▶ **Description of the task**: In the records below, find the line containing "Calculated results with". Restate it and all the lines after it exactly, and omit the rest.

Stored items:
Estimated by a model fitted to DFT

Ta-terminated Ta<sub>2</sub>AlC(0001) (211 MAX structure)–Pb(001) interface
functional: ML-estimated r²SCAN+rVV10
remark: this method has passed no lab check, and failed one on pairs that react
work of separation: 2.55 J/m²

Ti<sub>2</sub>N(101) (anti-rutile structure)–Pd(001) interface
functional: ML-estimated r²SCAN+rVV10
remark: this method has passed no lab check, and failed one on pairs that react
work of separation: 4.05 J/m²

C15 YPt<sub>2</sub>(100)/pyrite-type RuSe<sub>2</sub>(100)
functional: ML-estimated r²SCAN+rVV10
remark: this method failed a lab check: work of separation
work of separation: 2.02 J/m²

zinc-blende ZnTe(110)/cubic BaZrO<sub>3</sub>(100)
functional: ML-estimated r²SCAN+rVV10
work of separation: 0.54 J/m²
Surrogate-model predictions

Calculations on P63/mmc WB2(0001) on Pnma Co2Si(100) with estimated r2SCAN+rVV10 yield a W_sep of 5.5 J/m^2.
With estimated r2SCAN+rVV10, we obtain for NbO (100) deposited on YB2 (11-20) a W_sep of 3.1 J/m^2.
With estimated r2SCAN+rVV10, we obtain for AlGaN2 (110) [wurtzite (10-10)] deposited on ZnGeN2 (100) a W_sep of 4.1 J/m^2.
With estimated r2SCAN+rVV10, we obtain for P63/mmc Co(0001) on R-3m BaTiF6(01-12) (remark: this method failed a lab check: work of separation) a W_sep of 0.4 J/m^2.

Machine-learning estimates, not calculations

monoclinic HfO₂ (P2₁/c, #14), complex formed by an O self-interstitial and a vanadium interstitial defect
functional: surrogate HSE
remark: shallow levels aren't counted
(+3/+1) CTL above the VBM: 1.52 eV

Machine-learning estimates, not calculations

At the surrogate DFT-r2SCAN level, V<sub>O</sub>-mediated Cl<sub>O</sub> diffusion in tetragonal ZrO<sub>2</sub> (charge state +3) shows a migration barrier of 1.24 eV.
At the ML-predicted DFT-r2SCAN level, V<sub>B</sub>-mediated La<sub>B</sub> diffusion in zinc-blende BN (charge state -3) shows a migration barrier of 4.01 eV.
According to ML-predicted DFT-r2SCAN, Re migration by the vacancy mechanism in C (Fd-3m) (diamond-cubic, on C's site, paired with a vacancy of C, charge 0) has a migration barrier of 8.06 eV.
At the ML-predicted DFT-r2SCAN level, C migration by the vacancy mechanism in CdTe (F-43m) (zinc-blende, on Te's site, paired with a vacancy of Te, charge +2) shows a migration barrier of 1.48 eV.
At the surrogate DFT-r2SCAN level, Au migration by the interstitial mechanism in ZnTe (F-43m) (zinc-blende, charge +1) shows a migration barrier of 0.37 eV.
At the surrogate DFT-r2SCAN level, Cr migration by the interstitial mechanism in AlN (P63mc) (wurtzite, charge +2) shows a migration barrier of 2.4 eV.
According to ML-estimated DFT-r2SCAN, V<sub>Ir</sub>-mediated Sr<sub>Ir</sub> diffusion in fcc Ir has a migration barrier of 2.68 eV.
According to ML-estimated DFT-r2SCAN, V<sub>Hf</sub>-mediated Mn<sub>Hf</sub> diffusion in polar orthorhombic HfO<sub>2</sub> (charge state -1) has a migration barrier of 2.66 eV.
Machine-learning estimates, not calculations

Q: What does ML-predicted r2SCAN+rVV10 give for Ti<sub>5</sub>Al<sub>2</sub>C<sub>3</sub>(0001) [R-3m] grown on RuAs<sub>2</sub>(010) [Pnnm] (remark: this method failed a lab check: work of separation)?
A: The ideal work of separation is 4.41 J/m2.

Q: What does ML-predicted r2SCAN+rVV10 give for Cu<sub>3</sub>Al(001) [Pmmn] grown on ZrSiSe(001) [P4/nmm]?
A: The ideal work of separation is 0.85 J/m2.

Task: estimate the ML-predicted r2SCAN+rVV10 result for Y(0001) on Ni2Si(100) (Co2Si structure) (remark: this method has passed no lab check, and failed one on pairs that react).
Answer: ideal work of separation 3.62 J/m2

Task: estimate the ML-predicted r2SCAN+rVV10 result for GaSe(0001) [P-6m2] grown on GaS(0001) [P6<sub>3</sub>/mmc].
Answer: ideal work of separation 0.27 J/m2

Task: estimate the ML-predicted r2SCAN+rVV10 result for CuSe<sub>2</sub>(101) [Pnnm] grown on Zr(10-10) [P6<sub>3</sub>/mmc].
Answer: ideal work of separation 4.26 J/m2

Task: estimate the ML-predicted r2SCAN+rVV10 result for AlTi<sub>4</sub>N<sub>3</sub>(0001) [P6<sub>3</sub>/mmc] grown on LiPd(10-10) [P-6m2].
Answer: ideal work of separation 4.07 J/m2

Task: estimate the ML-predicted r2SCAN+rVV10 result for an In(101) coating on Sr-terminated SrZrO<sub>3</sub>(101) (remark: this method failed a lab check: a work of adhesion's change between two substrates).
Answer: ideal work of separation 0.72 J/m2

Q: What does ML-predicted r2SCAN+rVV10 give for F-43m ScPtSb(110) on Cmc21 ZrGeTe4(010)?
A: The ideal work of separation is 0.69 J/m2.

Surrogate-model predictions

Formula; Theory; Remark; Interfacial work of separation [J m⁻²]
cubic SnTe(111) deposited on hexagonal CdSe(0001)A; ML-estimated r2SCAN+rVV10; -; 0.51
layered hexagonal MgMoN2(10-10) deposited on rhombohedral Al4C3(0001); ML-estimated r2SCAN+rVV10; -; 1.68
Fd-3m Ge(111) on Cmcm InI(010); ML-estimated r2SCAN+rVV10; -; 0.76
hexagonal AlB2(0001) deposited on tetragonal Sn(100); ML-estimated r2SCAN+rVV10; -; 1.21
rhombohedral B6As(10-11) deposited on tetragonal CdZnTe2(112) [zincblende (110)]; ML-estimated r2SCAN+rVV10; -; 1.69
bct In(101) deposited on ε-Ni3N(0001); ML-estimated r2SCAN+rVV10; -; 2.99
tetragonal Ta3B2(110) deposited on cubic Ni3Ge(111); ML-estimated r2SCAN+rVV10; -; 4.54
Al(001) on Ta-ended Ta2B(001) (CuAl2 structure); ML-estimated r2SCAN+rVV10; this method has passed no lab check, and failed one on pairs that react; 3.73
P21/m Y2S3(10-1) on R3m KNO3(11-20); ML-estimated r2SCAN+rVV10; -; 0.63
MgCu2-type YPt2(111) deposited on monoclinic Pt3Si(110); ML-estimated r2SCAN+rVV10; -; 4.19
cubic ScSb(100) deposited on L12 ThRh3(111); ML-estimated r2SCAN+rVV10; -; 2.38
A15 Nb3Au(110) deposited on orthorhombic Sc2S3(001); ML-estimated r2SCAN+rVV10; this method failed a lab check: work of separation; 2.25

Calculated results with some random noise added

crystal; system; method; remark; association energy for Sc(Si)⁻ + Va(Si)²⁻ → (Sc(Si)-Va(Si))³⁻ (isolated defects minus complex) [eV]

▶ **Task response**:
Calculated results with some random noise added

crystal; system; method; remark; association energy for Sc(Si)⁻ + Va(Si)²⁻ → (Sc(Si)-Va(Si))³⁻ (isolated defects minus complex) [eV]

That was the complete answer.